● EXERCISE INSTRUCTIONS
From the entries below, output the line with "When the (11-20)" and each following line up to and including the line with "We ran DFT (PBEsol) on the (110)", exactly as written.

● DATA FOR REVIEW
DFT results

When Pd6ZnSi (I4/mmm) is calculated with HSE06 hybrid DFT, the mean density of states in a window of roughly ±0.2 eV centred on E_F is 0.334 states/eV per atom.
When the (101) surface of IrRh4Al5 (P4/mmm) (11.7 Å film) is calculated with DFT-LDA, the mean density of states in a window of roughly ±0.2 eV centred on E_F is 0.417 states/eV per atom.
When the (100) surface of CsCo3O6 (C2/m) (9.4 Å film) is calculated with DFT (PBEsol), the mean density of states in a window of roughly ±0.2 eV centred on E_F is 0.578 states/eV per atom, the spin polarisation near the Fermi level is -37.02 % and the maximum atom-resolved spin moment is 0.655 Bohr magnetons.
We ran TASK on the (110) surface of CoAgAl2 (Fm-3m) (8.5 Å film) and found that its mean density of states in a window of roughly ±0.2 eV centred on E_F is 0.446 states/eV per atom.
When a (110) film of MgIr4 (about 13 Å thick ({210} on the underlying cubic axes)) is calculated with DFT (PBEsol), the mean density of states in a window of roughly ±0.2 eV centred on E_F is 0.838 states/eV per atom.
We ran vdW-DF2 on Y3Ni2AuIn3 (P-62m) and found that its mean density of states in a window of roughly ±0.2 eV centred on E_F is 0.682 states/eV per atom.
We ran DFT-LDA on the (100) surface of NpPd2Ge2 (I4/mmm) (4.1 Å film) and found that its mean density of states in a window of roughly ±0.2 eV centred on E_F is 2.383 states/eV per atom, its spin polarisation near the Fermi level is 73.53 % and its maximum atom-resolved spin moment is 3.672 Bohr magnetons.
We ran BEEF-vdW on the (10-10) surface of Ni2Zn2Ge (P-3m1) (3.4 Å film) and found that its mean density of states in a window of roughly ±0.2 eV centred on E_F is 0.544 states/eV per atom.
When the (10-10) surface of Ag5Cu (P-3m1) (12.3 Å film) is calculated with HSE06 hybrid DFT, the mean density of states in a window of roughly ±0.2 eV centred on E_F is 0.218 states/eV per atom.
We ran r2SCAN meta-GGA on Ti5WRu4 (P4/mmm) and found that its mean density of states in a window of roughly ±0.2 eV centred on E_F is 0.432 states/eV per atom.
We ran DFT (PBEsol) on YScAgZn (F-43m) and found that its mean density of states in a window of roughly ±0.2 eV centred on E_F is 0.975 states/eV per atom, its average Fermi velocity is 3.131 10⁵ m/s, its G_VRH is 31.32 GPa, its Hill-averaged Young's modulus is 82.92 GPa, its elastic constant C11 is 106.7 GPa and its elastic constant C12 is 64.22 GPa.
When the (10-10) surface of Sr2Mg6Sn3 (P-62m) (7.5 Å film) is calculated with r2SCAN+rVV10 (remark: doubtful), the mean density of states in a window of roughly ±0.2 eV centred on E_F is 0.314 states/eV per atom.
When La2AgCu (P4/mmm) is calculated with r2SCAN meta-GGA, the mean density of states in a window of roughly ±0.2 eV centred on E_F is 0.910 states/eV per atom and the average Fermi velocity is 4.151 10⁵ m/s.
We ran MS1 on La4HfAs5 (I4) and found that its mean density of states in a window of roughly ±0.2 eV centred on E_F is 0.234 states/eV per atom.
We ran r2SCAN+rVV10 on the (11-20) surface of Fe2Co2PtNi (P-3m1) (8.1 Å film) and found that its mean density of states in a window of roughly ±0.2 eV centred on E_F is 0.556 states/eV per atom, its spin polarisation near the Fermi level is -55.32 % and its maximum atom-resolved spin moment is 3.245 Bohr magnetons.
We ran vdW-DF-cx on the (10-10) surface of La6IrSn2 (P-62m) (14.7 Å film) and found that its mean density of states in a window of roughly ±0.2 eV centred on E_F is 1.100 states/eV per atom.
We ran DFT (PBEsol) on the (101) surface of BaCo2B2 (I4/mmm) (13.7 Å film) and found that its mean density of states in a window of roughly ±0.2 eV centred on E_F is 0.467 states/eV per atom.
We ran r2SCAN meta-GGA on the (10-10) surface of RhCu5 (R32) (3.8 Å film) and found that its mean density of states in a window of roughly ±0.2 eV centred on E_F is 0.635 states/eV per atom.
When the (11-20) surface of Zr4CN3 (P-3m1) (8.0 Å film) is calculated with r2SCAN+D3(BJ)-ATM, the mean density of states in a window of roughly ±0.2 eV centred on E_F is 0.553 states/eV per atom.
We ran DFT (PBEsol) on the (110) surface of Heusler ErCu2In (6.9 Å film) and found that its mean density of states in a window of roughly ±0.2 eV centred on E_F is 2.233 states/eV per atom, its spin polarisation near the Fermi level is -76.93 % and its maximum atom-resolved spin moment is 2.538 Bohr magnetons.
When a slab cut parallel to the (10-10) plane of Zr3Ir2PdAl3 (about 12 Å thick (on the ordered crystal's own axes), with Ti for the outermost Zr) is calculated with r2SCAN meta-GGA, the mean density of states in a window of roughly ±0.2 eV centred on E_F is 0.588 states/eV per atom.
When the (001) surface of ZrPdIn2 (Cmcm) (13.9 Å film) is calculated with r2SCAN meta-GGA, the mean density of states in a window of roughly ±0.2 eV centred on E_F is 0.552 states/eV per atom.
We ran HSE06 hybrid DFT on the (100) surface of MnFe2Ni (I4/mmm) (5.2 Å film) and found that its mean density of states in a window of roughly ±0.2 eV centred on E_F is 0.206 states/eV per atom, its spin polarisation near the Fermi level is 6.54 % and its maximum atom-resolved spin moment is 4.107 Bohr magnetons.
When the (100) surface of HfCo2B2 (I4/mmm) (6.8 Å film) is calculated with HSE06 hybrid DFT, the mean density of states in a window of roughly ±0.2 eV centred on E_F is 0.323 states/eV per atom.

● SOLUTION FOR THIS EXERCISE
When the (11-20) surface of Zr4CN3 (P-3m1) (8.0 Å film) is calculated with r2SCAN+D3(BJ)-ATM, the mean density of states in a window of roughly ±0.2 eV centred on E_F is 0.553 states/eV per atom.
We ran DFT (PBEsol) on the (110) surface of Heusler ErCu2In (6.9 Å film) and found that its mean density of states in a window of roughly ±0.2 eV centred on E_F is 2.233 states/eV per atom, its spin polarisation near the Fermi level is -76.93 % and its maximum atom-resolved spin moment is 2.538 Bohr magnetons.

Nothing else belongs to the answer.